Exercise brief:
Take the entries below and print only the lines from the one with "Calculated properties" through the one with "According to MACE-MPA-0", exactly as they stand, both ends included.

Data for the task:
▶
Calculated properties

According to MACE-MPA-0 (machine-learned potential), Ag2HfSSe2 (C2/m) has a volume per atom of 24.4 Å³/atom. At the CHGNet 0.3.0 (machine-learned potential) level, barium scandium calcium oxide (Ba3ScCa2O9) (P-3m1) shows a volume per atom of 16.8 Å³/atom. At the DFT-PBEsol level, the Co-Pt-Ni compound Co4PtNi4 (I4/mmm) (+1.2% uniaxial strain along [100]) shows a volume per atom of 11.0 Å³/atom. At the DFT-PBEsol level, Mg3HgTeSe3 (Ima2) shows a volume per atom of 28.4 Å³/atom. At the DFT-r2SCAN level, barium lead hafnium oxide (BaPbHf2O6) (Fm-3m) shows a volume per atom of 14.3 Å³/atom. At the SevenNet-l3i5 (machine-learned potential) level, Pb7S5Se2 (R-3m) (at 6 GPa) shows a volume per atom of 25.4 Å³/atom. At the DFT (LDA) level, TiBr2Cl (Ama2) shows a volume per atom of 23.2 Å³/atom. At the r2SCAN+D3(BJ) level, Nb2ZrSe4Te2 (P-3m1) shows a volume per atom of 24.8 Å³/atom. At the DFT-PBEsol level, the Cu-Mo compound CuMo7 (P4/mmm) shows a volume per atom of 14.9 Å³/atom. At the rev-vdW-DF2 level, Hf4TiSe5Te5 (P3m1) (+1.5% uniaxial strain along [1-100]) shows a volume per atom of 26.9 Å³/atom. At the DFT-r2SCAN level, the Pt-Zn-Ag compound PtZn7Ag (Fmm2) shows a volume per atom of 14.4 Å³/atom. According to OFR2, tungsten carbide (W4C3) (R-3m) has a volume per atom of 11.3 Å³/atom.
◀
▶
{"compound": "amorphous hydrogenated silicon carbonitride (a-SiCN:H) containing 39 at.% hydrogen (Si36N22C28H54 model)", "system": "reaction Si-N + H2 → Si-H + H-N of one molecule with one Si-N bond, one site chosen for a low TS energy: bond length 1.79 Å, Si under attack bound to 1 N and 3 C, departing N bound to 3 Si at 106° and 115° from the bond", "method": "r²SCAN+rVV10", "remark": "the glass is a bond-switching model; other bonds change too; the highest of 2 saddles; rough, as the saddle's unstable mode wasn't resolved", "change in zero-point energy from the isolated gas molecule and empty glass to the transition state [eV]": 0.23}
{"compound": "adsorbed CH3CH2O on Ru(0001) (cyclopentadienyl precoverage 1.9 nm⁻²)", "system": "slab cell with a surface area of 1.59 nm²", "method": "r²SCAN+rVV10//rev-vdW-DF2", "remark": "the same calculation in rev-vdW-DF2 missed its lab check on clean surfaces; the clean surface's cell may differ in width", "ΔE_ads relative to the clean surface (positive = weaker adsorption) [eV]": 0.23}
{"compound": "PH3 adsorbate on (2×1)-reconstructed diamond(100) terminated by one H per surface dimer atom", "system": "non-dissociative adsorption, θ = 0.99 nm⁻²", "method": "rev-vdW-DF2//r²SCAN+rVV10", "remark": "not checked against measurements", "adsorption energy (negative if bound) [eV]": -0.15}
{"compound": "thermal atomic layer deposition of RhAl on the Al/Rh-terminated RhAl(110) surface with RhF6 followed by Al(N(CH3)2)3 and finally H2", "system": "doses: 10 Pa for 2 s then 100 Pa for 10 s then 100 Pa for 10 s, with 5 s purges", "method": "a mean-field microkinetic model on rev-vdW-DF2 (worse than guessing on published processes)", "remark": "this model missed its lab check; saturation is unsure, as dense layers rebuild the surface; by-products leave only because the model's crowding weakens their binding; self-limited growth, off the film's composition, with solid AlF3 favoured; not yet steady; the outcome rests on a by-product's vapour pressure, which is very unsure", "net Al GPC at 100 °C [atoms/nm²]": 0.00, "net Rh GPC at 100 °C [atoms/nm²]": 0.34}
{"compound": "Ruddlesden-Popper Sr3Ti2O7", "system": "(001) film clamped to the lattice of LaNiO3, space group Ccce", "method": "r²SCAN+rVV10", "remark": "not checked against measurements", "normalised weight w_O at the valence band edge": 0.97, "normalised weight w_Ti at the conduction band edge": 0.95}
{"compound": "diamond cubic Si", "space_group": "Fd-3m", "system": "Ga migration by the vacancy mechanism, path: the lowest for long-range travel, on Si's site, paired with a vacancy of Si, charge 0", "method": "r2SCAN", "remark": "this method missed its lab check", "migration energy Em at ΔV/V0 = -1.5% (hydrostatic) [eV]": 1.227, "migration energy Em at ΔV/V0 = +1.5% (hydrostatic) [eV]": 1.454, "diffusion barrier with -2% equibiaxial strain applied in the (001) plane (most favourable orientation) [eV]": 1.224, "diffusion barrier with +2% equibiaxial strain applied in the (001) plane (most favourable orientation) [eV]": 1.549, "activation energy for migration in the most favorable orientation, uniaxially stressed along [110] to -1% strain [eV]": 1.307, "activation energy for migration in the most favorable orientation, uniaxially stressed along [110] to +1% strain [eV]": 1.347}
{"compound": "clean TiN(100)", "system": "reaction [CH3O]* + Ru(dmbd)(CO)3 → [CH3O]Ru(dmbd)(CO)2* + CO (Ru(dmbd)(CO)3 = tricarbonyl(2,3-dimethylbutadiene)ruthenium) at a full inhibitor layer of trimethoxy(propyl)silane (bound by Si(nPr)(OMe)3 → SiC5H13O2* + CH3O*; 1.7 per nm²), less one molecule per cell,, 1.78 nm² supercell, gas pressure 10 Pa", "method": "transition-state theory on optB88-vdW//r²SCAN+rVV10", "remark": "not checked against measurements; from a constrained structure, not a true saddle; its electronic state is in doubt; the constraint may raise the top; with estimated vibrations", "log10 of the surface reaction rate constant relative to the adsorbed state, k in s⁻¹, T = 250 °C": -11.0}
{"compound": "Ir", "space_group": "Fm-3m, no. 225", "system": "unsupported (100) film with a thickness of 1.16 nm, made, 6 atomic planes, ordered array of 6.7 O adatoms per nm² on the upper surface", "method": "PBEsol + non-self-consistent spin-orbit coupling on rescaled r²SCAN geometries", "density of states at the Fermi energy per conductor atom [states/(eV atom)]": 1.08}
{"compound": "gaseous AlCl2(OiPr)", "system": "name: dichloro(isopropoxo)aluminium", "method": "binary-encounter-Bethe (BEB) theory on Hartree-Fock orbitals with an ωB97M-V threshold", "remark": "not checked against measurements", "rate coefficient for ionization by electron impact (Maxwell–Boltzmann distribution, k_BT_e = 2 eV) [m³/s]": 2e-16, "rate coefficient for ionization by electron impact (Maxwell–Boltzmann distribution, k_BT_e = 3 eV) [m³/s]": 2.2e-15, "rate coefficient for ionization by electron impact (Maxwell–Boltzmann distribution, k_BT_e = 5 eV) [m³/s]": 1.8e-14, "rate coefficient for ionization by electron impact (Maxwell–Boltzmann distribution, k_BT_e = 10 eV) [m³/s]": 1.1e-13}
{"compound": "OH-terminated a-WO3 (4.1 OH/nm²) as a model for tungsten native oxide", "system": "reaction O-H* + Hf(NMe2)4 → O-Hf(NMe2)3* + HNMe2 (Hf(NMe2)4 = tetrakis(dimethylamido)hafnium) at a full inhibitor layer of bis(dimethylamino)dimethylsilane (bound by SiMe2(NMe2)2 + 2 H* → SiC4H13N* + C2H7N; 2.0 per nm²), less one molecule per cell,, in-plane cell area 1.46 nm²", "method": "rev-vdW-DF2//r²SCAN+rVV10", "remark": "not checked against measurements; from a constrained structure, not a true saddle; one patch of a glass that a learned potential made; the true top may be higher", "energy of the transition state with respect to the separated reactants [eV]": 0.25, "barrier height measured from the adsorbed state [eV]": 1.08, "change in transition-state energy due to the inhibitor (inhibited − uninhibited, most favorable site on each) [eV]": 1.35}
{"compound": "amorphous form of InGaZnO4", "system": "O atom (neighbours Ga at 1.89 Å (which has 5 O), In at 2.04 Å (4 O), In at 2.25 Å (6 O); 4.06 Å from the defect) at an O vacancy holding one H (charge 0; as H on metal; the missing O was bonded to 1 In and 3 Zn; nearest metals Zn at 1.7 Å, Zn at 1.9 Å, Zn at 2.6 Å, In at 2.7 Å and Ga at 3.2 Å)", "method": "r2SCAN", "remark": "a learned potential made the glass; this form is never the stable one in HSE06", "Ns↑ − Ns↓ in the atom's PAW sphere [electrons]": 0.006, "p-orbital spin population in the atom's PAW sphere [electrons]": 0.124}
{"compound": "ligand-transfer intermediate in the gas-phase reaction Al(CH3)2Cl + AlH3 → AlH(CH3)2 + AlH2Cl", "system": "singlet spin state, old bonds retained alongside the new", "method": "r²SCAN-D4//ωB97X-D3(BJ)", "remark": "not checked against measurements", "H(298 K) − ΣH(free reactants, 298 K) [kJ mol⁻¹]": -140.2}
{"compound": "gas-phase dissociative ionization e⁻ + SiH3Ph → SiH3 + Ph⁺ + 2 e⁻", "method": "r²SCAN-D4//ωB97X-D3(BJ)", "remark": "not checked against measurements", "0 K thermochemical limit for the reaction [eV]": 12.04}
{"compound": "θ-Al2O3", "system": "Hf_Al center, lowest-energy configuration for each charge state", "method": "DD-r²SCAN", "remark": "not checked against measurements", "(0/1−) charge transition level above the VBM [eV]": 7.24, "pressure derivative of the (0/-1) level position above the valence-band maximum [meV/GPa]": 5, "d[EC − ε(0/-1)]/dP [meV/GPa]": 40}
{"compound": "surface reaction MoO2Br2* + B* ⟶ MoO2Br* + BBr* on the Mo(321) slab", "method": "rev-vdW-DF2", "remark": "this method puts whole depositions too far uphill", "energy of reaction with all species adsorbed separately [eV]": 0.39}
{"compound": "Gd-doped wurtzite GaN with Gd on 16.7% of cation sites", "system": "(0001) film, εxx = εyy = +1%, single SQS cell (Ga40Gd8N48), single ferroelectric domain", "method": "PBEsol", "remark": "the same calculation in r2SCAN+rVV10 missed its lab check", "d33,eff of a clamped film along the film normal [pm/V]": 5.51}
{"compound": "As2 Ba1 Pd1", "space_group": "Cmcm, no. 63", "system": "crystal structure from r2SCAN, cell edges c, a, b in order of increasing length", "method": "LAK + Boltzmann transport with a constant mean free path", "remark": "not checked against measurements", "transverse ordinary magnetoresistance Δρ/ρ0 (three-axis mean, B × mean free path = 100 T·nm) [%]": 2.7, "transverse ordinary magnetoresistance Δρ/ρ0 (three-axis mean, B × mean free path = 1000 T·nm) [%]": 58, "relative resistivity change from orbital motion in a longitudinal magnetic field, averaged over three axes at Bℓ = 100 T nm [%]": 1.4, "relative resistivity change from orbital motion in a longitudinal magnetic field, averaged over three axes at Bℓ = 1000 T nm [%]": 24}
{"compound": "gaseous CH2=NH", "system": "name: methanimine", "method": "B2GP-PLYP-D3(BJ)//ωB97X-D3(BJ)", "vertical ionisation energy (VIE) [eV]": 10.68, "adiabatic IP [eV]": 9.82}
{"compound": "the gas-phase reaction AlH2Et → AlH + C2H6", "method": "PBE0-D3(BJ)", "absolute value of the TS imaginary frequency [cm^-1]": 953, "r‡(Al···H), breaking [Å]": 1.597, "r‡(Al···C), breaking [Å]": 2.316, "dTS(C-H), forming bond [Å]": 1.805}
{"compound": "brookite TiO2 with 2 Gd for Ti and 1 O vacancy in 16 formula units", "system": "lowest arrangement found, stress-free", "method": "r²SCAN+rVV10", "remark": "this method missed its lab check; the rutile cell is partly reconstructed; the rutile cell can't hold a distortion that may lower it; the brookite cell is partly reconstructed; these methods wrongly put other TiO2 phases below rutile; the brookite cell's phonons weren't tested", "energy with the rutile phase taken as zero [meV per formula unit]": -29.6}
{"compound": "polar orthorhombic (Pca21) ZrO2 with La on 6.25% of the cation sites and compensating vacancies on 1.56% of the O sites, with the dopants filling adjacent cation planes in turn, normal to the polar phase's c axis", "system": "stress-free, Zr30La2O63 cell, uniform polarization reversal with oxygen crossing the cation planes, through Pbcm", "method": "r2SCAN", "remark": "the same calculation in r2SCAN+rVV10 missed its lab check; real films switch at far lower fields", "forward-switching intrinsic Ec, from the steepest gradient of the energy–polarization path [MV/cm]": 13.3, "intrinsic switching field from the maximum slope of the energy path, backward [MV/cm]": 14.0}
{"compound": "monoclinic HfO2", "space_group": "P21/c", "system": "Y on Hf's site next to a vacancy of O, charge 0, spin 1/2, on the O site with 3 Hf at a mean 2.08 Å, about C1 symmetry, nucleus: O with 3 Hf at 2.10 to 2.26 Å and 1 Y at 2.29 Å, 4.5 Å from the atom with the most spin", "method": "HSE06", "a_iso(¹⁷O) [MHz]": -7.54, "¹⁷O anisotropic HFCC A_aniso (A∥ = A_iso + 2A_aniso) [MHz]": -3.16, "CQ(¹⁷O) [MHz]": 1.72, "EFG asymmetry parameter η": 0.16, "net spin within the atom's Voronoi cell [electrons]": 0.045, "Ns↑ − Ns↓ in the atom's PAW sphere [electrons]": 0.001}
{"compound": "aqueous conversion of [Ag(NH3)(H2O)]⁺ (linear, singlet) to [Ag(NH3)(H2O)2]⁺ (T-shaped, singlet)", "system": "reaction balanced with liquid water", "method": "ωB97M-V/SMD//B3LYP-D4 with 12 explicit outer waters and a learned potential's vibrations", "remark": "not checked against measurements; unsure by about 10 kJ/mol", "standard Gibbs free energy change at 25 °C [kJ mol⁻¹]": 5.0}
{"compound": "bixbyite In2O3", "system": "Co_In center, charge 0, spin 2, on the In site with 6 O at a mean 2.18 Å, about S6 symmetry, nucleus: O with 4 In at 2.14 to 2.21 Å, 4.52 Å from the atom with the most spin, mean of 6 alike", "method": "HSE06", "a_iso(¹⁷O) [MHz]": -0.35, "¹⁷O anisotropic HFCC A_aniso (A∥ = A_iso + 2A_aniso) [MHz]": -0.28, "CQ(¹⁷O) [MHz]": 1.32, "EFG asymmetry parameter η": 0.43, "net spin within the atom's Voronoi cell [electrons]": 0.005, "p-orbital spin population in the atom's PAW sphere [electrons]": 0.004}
◀
Output below:
Calculated properties

According to MACE-MPA-0 (machine-learned potential), Ag2HfSSe2 (C2/m) has a volume per atom of 24.4 Å³/atom. At the CHGNet 0.3.0 (machine-learned potential) level, barium scandium calcium oxide (Ba3ScCa2O9) (P-3m1) shows a volume per atom of 16.8 Å³/atom. At the DFT-PBEsol level, the Co-Pt-Ni compound Co4PtNi4 (I4/mmm) (+1.2% uniaxial strain along [100]) shows a volume per atom of 11.0 Å³/atom. At the DFT-PBEsol level, Mg3HgTeSe3 (Ima2) shows a volume per atom of 28.4 Å³/atom. At the DFT-r2SCAN level, barium lead hafnium oxide (BaPbHf2O6) (Fm-3m) shows a volume per atom of 14.3 Å³/atom. At the SevenNet-l3i5 (machine-learned potential) level, Pb7S5Se2 (R-3m) (at 6 GPa) shows a volume per atom of 25.4 Å³/atom. At the DFT (LDA) level, TiBr2Cl (Ama2) shows a volume per atom of 23.2 Å³/atom. At the r2SCAN+D3(BJ) level, Nb2ZrSe4Te2 (P-3m1) shows a volume per atom of 24.8 Å³/atom. At the DFT-PBEsol level, the Cu-Mo compound CuMo7 (P4/mmm) shows a volume per atom of 14.9 Å³/atom. At the rev-vdW-DF2 level, Hf4TiSe5Te5 (P3m1) (+1.5% uniaxial strain along [1-100]) shows a volume per atom of 26.9 Å³/atom. At the DFT-r2SCAN level, the Pt-Zn-Ag compound PtZn7Ag (Fmm2) shows a volume per atom of 14.4 Å³/atom. According to OFR2, tungsten carbide (W4C3) (R-3m) has a volume per atom of 11.3 Å³/atom.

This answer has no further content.